→ EXERCISE INSTRUCTIONS
Among the records below, find each line that includes the string "respect" and copy it.

→ Stored data
:::
According to r2SCAN, monoclinic AlRuO₄ (001) in P2₁/c (terminated by 2 O, with AlRu beneath) has a surface energy per unit area of 1.6 J/m^2.

According to r2SCAN with HSE06 band edges, a Pr(Ba) center in monoclinic BaSi₇N₁₀ in Pc (at the defect's most favorable μ limit) has an E_f(q = +1, EF = E_VBM) of -1.70 eV, an E_f(q = 0, EF = E_VBM) of 2.22 eV, an E_f(q = -1, EF = E_VBM) of 6.76 eV, an E_f(q = -2, EF = E_VBM) of 11.41 eV and an E_f(q = -3, EF = E_VBM) of 16.22 eV.

At the HSE06 level, an Oᵢ center in grossite CaAl₄O₇ (remark: further charges may be stable) shows a charge-state transition level (−/0) referenced to the VBM of 2.68 eV, a charge-state transition level (−/0) under the CBM of 3.14 eV, a charge-state transition level (2−/−) referenced to the VBM of 2.83 eV and a charge-state transition level (2−/−) under the CBM of 3.00 eV.

According to HSE06, monoclinic LaY₃O₆ (001) in C2 (YO₂-terminated, with YO beneath, from the bulk band edges) has a valence band maximum below the vacuum level of 5.6 eV.

At the r2SCAN level, gallium hopping between interstitial positions in zircon-type ZrSiO₄ (1+ charge state) shows a migration barrier Em in the [0 0 1] direction of 0.13 eV and an upper limit of the migration energy for three-dimensional diffusion of 2.00 eV.

At the r2SCAN level, hexagonal SrPd₂Cu₃ (101̄1) in P6/mmm (terminated by half a plane of Pd, with Cu beneath) shows a work function φ of 4.2 eV.

According to PBE0, interstitial O next to interstitial O in HfZrO4 in Pc (an ordered alloy) has a charge-state transition level (0/2+) referenced to the VBM of 1.47 eV.

At the r2SCAN+rVV10 with HSE06 band edges level, a Hᵢ center in cubic MgHg₃Se₄ in P4̄3m shows a charge-state transition level (0/+) referenced to the VBM of 0.76 eV and a charge-state transition level (0/+) under the CBM of 0.00 eV.

According to r2SCAN+rVV10 with HSE06 band edges, a Hᵢ center in rhombohedral WS₂ has a charge-state transition level (0/+) referenced to the VBM of 1.11 eV, a charge-state transition level (0/+) under the CBM of 0.50 eV, a charge-state transition level (−/0) referenced to the VBM of 1.29 eV and a charge-state transition level (−/0) under the CBM of 0.32 eV.

According to HSE06, boron hopping between interstitial positions in bixbyite Sc₂O₃ (3+ charge state) (remark: this method missed its lab check) has an activation energy for 3D migration of 2.25 eV.

At the r2SCAN level, the F(O)-Al(Ge) associate in alpha-quartz GeO₂ in P3₁21 shows a minimum computed energy of the pair at 3.39 Å relative to the pair at its shortest separation (total charge 0) of 0.72 eV, a minimum computed energy of the pair at 3.42 Å relative to the pair at its shortest separation (total charge 0) of 0.93 eV, a minimum computed energy of the pair at 3.63 Å relative to the pair at its shortest separation (total charge 0) of 0.78 eV and a minimum computed energy of the pair at 4.08 Å relative to the pair at its shortest separation (total charge 0) of 0.77 eV.

At the r2SCAN with HSE06 band edges level, N vacancy in Li8N2Se in I41md shows a charge-state transition level (2+/3+) referenced to the VBM of 0.59 eV, a charge-state transition level (2+/3+) under the CBM of 2.41 eV, a charge-state transition level (+/2+) referenced to the VBM of 1.25 eV, a charge-state transition level (+/2+) under the CBM of 1.76 eV, a charge-state transition level (0/+) referenced to the VBM of 2.94 eV and a charge-state transition level (0/+) under the CBM of 0.06 eV.

According to r2SCAN with HSE06 band edges, a Ta(U) center in tetragonal Li₄UO₅ in I4/m has a charge-state transition level (−/0) referenced to the VBM of 1.17 eV and a charge-state transition level (−/0) under the CBM of 2.86 eV.

At the r2SCAN level, Si on C's site next to interstitial O in 4H-SiC in P63mc shows a metastable charge-state transition level (2+/3+) referenced to the VBM of -0.16 eV, a metastable charge-state transition level (+/2+) referenced to the VBM of 1.13 eV, a metastable charge-state transition level (0/+) referenced to the VBM of 0.76 eV and a metastable charge-state transition level (2−/−) referenced to the VBM of 2.00 eV.

According to r2SCAN, tetragonal BaAgSF (100) in P4/nmm (BaAgSF-terminated, with BaAgSF beneath) has an outward shift δz of outer Ba atoms with respect to mid-slab of -0.15 Å, an outward shift δz of outer F atoms with respect to mid-slab of 0.13 Å, an outward shift δz of outer S atoms with respect to mid-slab of 0.01 Å and an outward shift δz of outer Ag atoms with respect to mid-slab of -0.36 Å.

At the r2SCAN level, tetragonal HfTiN₂ in I4₁/amd shows an atomic volume of 11 Å³/atom.

At the r2SCAN with HSE06 band edges level, a V(Te) center in tetragonal Zn₅TeSe₄ in I4̄m2 shows a charge-state transition level (0/2+) referenced to the VBM of 0.99 eV and a charge-state transition level (0/2+) under the CBM of 1.08 eV.

According to r2SCAN, sulvanite-type Cu₃NbS₄ (110) (terminated by half a plane of Cu₂S₂, with CuNbS₂ beneath, from the bulk band edges) has an electron affinity χ of 3.2 eV.

At the r2SCAN with HSE06 band edges level, a Scᵢ center in 3R-AgScO₂ shows a charge-state transition level (−/0) referenced to the VBM of 2.87 eV, a charge-state transition level (−/0) under the CBM of 0.64 eV, a charge-state transition level (2−/−) referenced to the VBM of 3.26 eV, a charge-state transition level (2−/−) under the CBM of 0.25 eV, a charge-state transition level (3−/2−) referenced to the VBM of 3.26 eV and a charge-state transition level (3−/2−) under the CBM of 0.25 eV.

According to r2SCAN, a statistically disordered mixed crystal of Si₁₋ₓGeₓ (x = 0.373) in Fd3̄m has an E_form of 0.0 eV per atom.

At the r2SCAN level, the (001) surface of K2HgO2 in I4/mmm (ending in K over O) shows an outward shift δz of outer K atoms with respect to mid-slab of -0.01 Å.

At the r2SCAN with HSE06 band edges level, a Hf(Mg) center in monoclinic Mg₂HfO₄ in C2/m (remark: further charges may be stable) shows a no. of unpaired e⁻ (charge +2) of 0.00, a no. of unpaired e⁻ (charge +1) of 1 and a no. of unpaired e⁻ (charge 0) of 0.00.

At the r2SCAN with HSE06 band edges level, a F(Se) center in chalcopyrite AgAlSe₂ (at the defect's most favorable μ limit) shows a formation energy (EF = Eg/2) of 1.68 eV.

At the r2SCAN level, orthorhombic NbW₅ (110) in Cmmm (terminated by half a plane of Nb, with W beneath) shows a work function φ of 3.9 eV.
:::
→ SOLVED PROBLEM
According to r2SCAN, tetragonal BaAgSF (100) in P4/nmm (BaAgSF-terminated, with BaAgSF beneath) has an outward shift δz of outer Ba atoms with respect to mid-slab of -0.15 Å, an outward shift δz of outer F atoms with respect to mid-slab of 0.13 Å, an outward shift δz of outer S atoms with respect to mid-slab of 0.01 Å and an outward shift δz of outer Ag atoms with respect to mid-slab of -0.36 Å.
At the r2SCAN level, the (001) surface of K2HgO2 in I4/mmm (ending in K over O) shows an outward shift δz of outer K atoms with respect to mid-slab of -0.01 Å.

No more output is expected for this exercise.